■ **What to work on**
The answer is the full set of records below, transcribed exactly.

─── Supplied material ───

ML-r²SCAN gives Cs₂Zn₃S₄ (Ibam, No. 72) an electronic band gap at the r2SCAN level without SOC of 3.41 eV.
ML-r²SCAN gives triclinic LiTiO(PO₄) an electronic band gap at the r2SCAN level without SOC of 3.61 eV.
ML-r²SCAN predicts that RbNaAgCl₃ (P2₁/m, No. 11) has an electronic band gap at the r2SCAN level without SOC of 3.03 eV.
ML-r²SCAN gives CaGe₃Se₄ (Pm, No. 6) an electronic band gap at the r2SCAN level without SOC of 0.66 eV.
ML-r²SCAN gives Na₃RaSr₂Sb₂As (C2/c, No. 15) an electronic band gap at the r2SCAN level without SOC of 1.31 eV.
ML-r²SCAN predicts that NaNbO₃ (Pm3̄m, No. 221) has an electronic band gap at the r2SCAN level without SOC of 2.10 eV.
ML-r²SCAN predicts that C34H42Cl2As2 (P-1) has an electronic band gap at the r2SCAN level without SOC of 3.78 eV.
ML-r²SCAN predicts that Sb₅O₇Br (P2₁/c, No. 14) has an electronic band gap at the r2SCAN level without SOC of 3.24 eV.
ML-r²SCAN gives TeH16WC10Cl10 (P-4) an electronic band gap at the r2SCAN level without SOC of 1.19 eV.
ML-r²SCAN gives Y₃Tm₃Ta₄O₁₉ (P4/mmm, No. 123) (remark: 4f levels left out) an electronic band gap at the r2SCAN level without SOC of 3.47 eV.
ML-r²SCAN predicts that NaYGe₂Se₆ (C2/c, No. 15) has an electronic band gap at the r2SCAN level without SOC of 1.56 eV.
ML-r²SCAN gives C₁₇H₁₂BrF₅O₂ (P1, No. 1) an electronic band gap at the r2SCAN level without SOC of 3.40 eV.
ML-r²SCAN gives C₄H₁₄ZnN₂O₁₀P₂ (P2₁, No. 4) an electronic band gap at the r2SCAN level without SOC of 5.08 eV.
ML-r²SCAN gives TlLaSiSe4 (P21) an electronic band gap at the r2SCAN level without SOC of 2.32 eV.
ML-r²SCAN gives CsCuPSe₃ (P2₁/c, No. 14) an electronic band gap at the r2SCAN level without SOC of 1.73 eV.
ML-r²SCAN gives AgTmMo2O8 (P2/c) (remark: 4f levels left out) an electronic band gap at the r2SCAN level without SOC of 1.98 eV.
ML-r²SCAN gives CsAgPuSe₃ (Cmcm, No. 63) an electronic band gap at the r2SCAN level without SOC of 0.38 eV.
ML-r²SCAN predicts that MgAsP (R3m, No. 160) has an electronic band gap at the r2SCAN level without SOC of 0.64 eV.
ML-r²SCAN predicts that CaSb₂O₆ (P6₃/mcm, No. 193) has an electronic band gap at the r2SCAN level without SOC of 3.64 eV.
ML-r²SCAN gives C₈H₈OS₂ (P1̄, No. 2) an electronic band gap at the r2SCAN level without SOC of 2.05 eV.
ML-r²SCAN predicts that Sr₃Bi₄O₉ (R3, No. 146) has an electronic band gap at the r2SCAN level without SOC of 2.48 eV.
ML-r²SCAN predicts that In₃AlP₄ (P4̄3m, No. 215) has an electronic band gap at the r2SCAN level without SOC of 1.71 eV.
ML-r²SCAN gives FrClO₃ (R3m, No. 160) an electronic band gap at the r2SCAN level without SOC of 5.57 eV.
ML-r²SCAN gives C₁₂F₄₄Br₁₂In₂N₆O₄ (P1̄, No. 2) an electronic band gap at the r2SCAN level without SOC of 2.65 eV.
ML-r²SCAN predicts that C7H7BrO2 (P21) has an electronic band gap at the r2SCAN level without SOC of 3.47 eV.
ML-r²SCAN gives SrThN2 (R3) an electronic band gap at the r2SCAN level without SOC of 1.61 eV.
ML-r²SCAN predicts that InP₁₅ (P1̄, No. 2) has an electronic band gap at the r2SCAN level without SOC of 1.08 eV.
ML-r²SCAN gives Li₈La₇InSe₃₂ (R3̄c, No. 167) an electronic band gap at the r2SCAN level without SOC of 1.28 eV.
ML-r²SCAN gives Al2P2H6IBrO8 (C2/c) an electronic band gap at the r2SCAN level without SOC of 5.10 eV.
ML-r²SCAN gives Ba₃Bi₂O₆ (P1̄, No. 2) an electronic band gap at the r2SCAN level without SOC of 3.31 eV.
ML-r²SCAN predicts that C₁₄H₁₁La₃O₂ (P1̄, No. 2) has an electronic band gap at the r2SCAN level without SOC of 2.70 eV.
ML-r²SCAN predicts that MgSbNbO₆ (P2₁2₁2, No. 18) has an electronic band gap at the r2SCAN level without SOC of 3.59 eV.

───

■ **Completed task**
ML-r²SCAN gives Cs₂Zn₃S₄ (Ibam, No. 72) an electronic band gap at the r2SCAN level without SOC of 3.41 eV.
ML-r²SCAN gives triclinic LiTiO(PO₄) an electronic band gap at the r2SCAN level without SOC of 3.61 eV.
ML-r²SCAN predicts that RbNaAgCl₃ (P2₁/m, No. 11) has an electronic band gap at the r2SCAN level without SOC of 3.03 eV.
ML-r²SCAN gives CaGe₃Se₄ (Pm, No. 6) an electronic band gap at the r2SCAN level without SOC of 0.66 eV.
ML-r²SCAN gives Na₃RaSr₂Sb₂As (C2/c, No. 15) an electronic band gap at the r2SCAN level without SOC of 1.31 eV.
ML-r²SCAN predicts that NaNbO₃ (Pm3̄m, No. 221) has an electronic band gap at the r2SCAN level without SOC of 2.10 eV.
ML-r²SCAN predicts that C34H42Cl2As2 (P-1) has an electronic band gap at the r2SCAN level without SOC of 3.78 eV.
ML-r²SCAN predicts that Sb₅O₇Br (P2₁/c, No. 14) has an electronic band gap at the r2SCAN level without SOC of 3.24 eV.
ML-r²SCAN gives TeH16WC10Cl10 (P-4) an electronic band gap at the r2SCAN level without SOC of 1.19 eV.
ML-r²SCAN gives Y₃Tm₃Ta₄O₁₉ (P4/mmm, No. 123) (remark: 4f levels left out) an electronic band gap at the r2SCAN level without SOC of 3.47 eV.
ML-r²SCAN predicts that NaYGe₂Se₆ (C2/c, No. 15) has an electronic band gap at the r2SCAN level without SOC of 1.56 eV.
ML-r²SCAN gives C₁₇H₁₂BrF₅O₂ (P1, No. 1) an electronic band gap at the r2SCAN level without SOC of 3.40 eV.
ML-r²SCAN gives C₄H₁₄ZnN₂O₁₀P₂ (P2₁, No. 4) an electronic band gap at the r2SCAN level without SOC of 5.08 eV.
ML-r²SCAN gives TlLaSiSe4 (P21) an electronic band gap at the r2SCAN level without SOC of 2.32 eV.
ML-r²SCAN gives CsCuPSe₃ (P2₁/c, No. 14) an electronic band gap at the r2SCAN level without SOC of 1.73 eV.
ML-r²SCAN gives AgTmMo2O8 (P2/c) (remark: 4f levels left out) an electronic band gap at the r2SCAN level without SOC of 1.98 eV.
ML-r²SCAN gives CsAgPuSe₃ (Cmcm, No. 63) an electronic band gap at the r2SCAN level without SOC of 0.38 eV.
ML-r²SCAN predicts that MgAsP (R3m, No. 160) has an electronic band gap at the r2SCAN level without SOC of 0.64 eV.
ML-r²SCAN predicts that CaSb₂O₆ (P6₃/mcm, No. 193) has an electronic band gap at the r2SCAN level without SOC of 3.64 eV.
ML-r²SCAN gives C₈H₈OS₂ (P1̄, No. 2) an electronic band gap at the r2SCAN level without SOC of 2.05 eV.
ML-r²SCAN predicts that Sr₃Bi₄O₉ (R3, No. 146) has an electronic band gap at the r2SCAN level without SOC of 2.48 eV.
ML-r²SCAN predicts that In₃AlP₄ (P4̄3m, No. 215) has an electronic band gap at the r2SCAN level without SOC of 1.71 eV.
ML-r²SCAN gives FrClO₃ (R3m, No. 160) an electronic band gap at the r2SCAN level without SOC of 5.57 eV.
ML-r²SCAN gives C₁₂F₄₄Br₁₂In₂N₆O₄ (P1̄, No. 2) an electronic band gap at the r2SCAN level without SOC of 2.65 eV.
ML-r²SCAN predicts that C7H7BrO2 (P21) has an electronic band gap at the r2SCAN level without SOC of 3.47 eV.
ML-r²SCAN gives SrThN2 (R3) an electronic band gap at the r2SCAN level without SOC of 1.61 eV.
ML-r²SCAN predicts that InP₁₅ (P1̄, No. 2) has an electronic band gap at the r2SCAN level without SOC of 1.08 eV.
ML-r²SCAN gives Li₈La₇InSe₃₂ (R3̄c, No. 167) an electronic band gap at the r2SCAN level without SOC of 1.28 eV.
ML-r²SCAN gives Al2P2H6IBrO8 (C2/c) an electronic band gap at the r2SCAN level without SOC of 5.10 eV.
ML-r²SCAN gives Ba₃Bi₂O₆ (P1̄, No. 2) an electronic band gap at the r2SCAN level without SOC of 3.31 eV.
ML-r²SCAN predicts that C₁₄H₁₁La₃O₂ (P1̄, No. 2) has an electronic band gap at the r2SCAN level without SOC of 2.70 eV.
ML-r²SCAN predicts that MgSbNbO₆ (P2₁2₁2, No. 18) has an electronic band gap at the r2SCAN level without SOC of 3.59 eV.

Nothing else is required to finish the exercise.